§ PROBLEM
Each line below that contains the word "made" is to be counted; give only the final number.

▽

Estimates, from a fitted model

Columns: ML-estimated average volume per atom [Å³]; ML-estimated bulk modulus K [GPa]; ML-estimated hardness [GPa]
B0.8As0.2ClF6 | 14.60 8.9 1.3
LuMg<sub>2</sub>Cd | 22.8 55 1.6
Ba2TaN3 (C2/c) | 19.93 67 5.6
Sm<sub>3</sub>H<sub>6</sub>Ir | 13.00 79 4.8
C<sub>13</sub>Cl<sub>2</sub>Ir<sub>4</sub>O<sub>12</sub> | 17.89 15.7 3.4
CsNaO | 21.7 29.3 1.5
CeClO11Rh5 | 11.66 172 10
RbTa<sub>3</sub>Ti<sub>2</sub>O<sub>12</sub> | 13.76 118 8
ZrAsH<sub>5</sub>CO<sub>7</sub> | 10.94 33.3 2.2
RbInW<sub>3</sub>O<sub>8</sub> | 13.17 133 10
GeH6BNCl2C2 | 13.28 10.7 1.4
Mn2Bi3ClO6 | 16.36 61 2.5
Lu<sub>2</sub>Au | 24.0 85 3.0
Sr<sub>2</sub>Ir<sub>0.75</sub>Rh<sub>0.25</sub>O<sub>4</sub> | 13.80 142 7.4
SrAu<sub>2</sub>F<sub>8</sub> | 16.14 20.9 1.6
Rb2TiF6 | 16.41 24.2 1.4
ZnH<sub>10</sub>N<sub>2</sub>Cl<sub>4</sub>O<sub>2</sub> | 11.70 20.0 0.64
Sm<sub>4</sub>RuCd | 27.4 58 2.2
Ni<sub>0.6</sub>Cu<sub>0.4</sub>Al<sub>2</sub>O<sub>4</sub> | 9.36 203 16
Cs<sub>2</sub>PH<sub>6</sub>O<sub>10</sub> (P2<sub>1</sub>/c) | 13.79 18.6 1.0
Zr4SiIr | 19.53 138 10
Ba<sub>5</sub>Au<sub>2</sub>O<sub>8</sub> | 17.77 87 4.5
In<sub>1.9</sub>Ga<sub>0.1</sub>O<sub>3</sub> | 12.72 180 9
B<sub>5</sub>SbH<sub>7</sub>N<sub>2</sub>Cl<sub>4</sub> | 14.79 12.3 1.5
Properties predicted by machine learning for possibly hypothetical materials.

[ML-HSE06 + SOC] AlAs0.3125P0.6875/In0.6875Ga0.3125As0.4375P0.5625 on Ge(110) (remark: this method failed a lab check): electron barrier from AlAs0.3125P0.6875 into In0.6875Ga0.3125As0.4375P0.5625 = -0.1 eV
[ML-r2SCAN meta-GGA] Br impurity in Ti at T = 900 K: GB segregation free energy = -0.5 eV
[ML-r2SCAN meta-GGA] Sc3RuC4 contact on 6H-SiC(000-1): interfacial energy per unit area (γ_int) = 1.5 J m⁻²
[ML-r2SCAN+rVV10] amorphous P2O5/GeO2-doped SiO2 (11.1 mol% P2O5 and 10 mol% GeO2) (remark: a learned potential made the glass): elastic modulus (E) = 61 GPa
[ML-r2SCAN with hybrid band edges] amorphous Sm0.6Ta0.4O1.9/Si3Ge insulator-semiconductor interface (remark: a learned potential made the glass; this method failed a lab check; 4f levels left out): ΔEc (Sm0.6Ta0.4O1.9 relative to Si3Ge) = 1.7 eV
[ML-HSE06 hybrid DFT] CuBTeS (Cc), antisite sulfur on the boron sublattice (remark: further charges may be stable): transition level ε(0/1-) measured from the VBM = 0.6 eV
[ML-r2SCAN meta-GGA] Pt3Pd9Mo2Cr2 (P3m1): estimated band gap Eg = 0.0 eV
[ML-r2SCAN+rVV10] Au2CsNaS2 (Amm2): hole effective mass mp* = 1.0 m₀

△

§ YOUR RESPONSE
2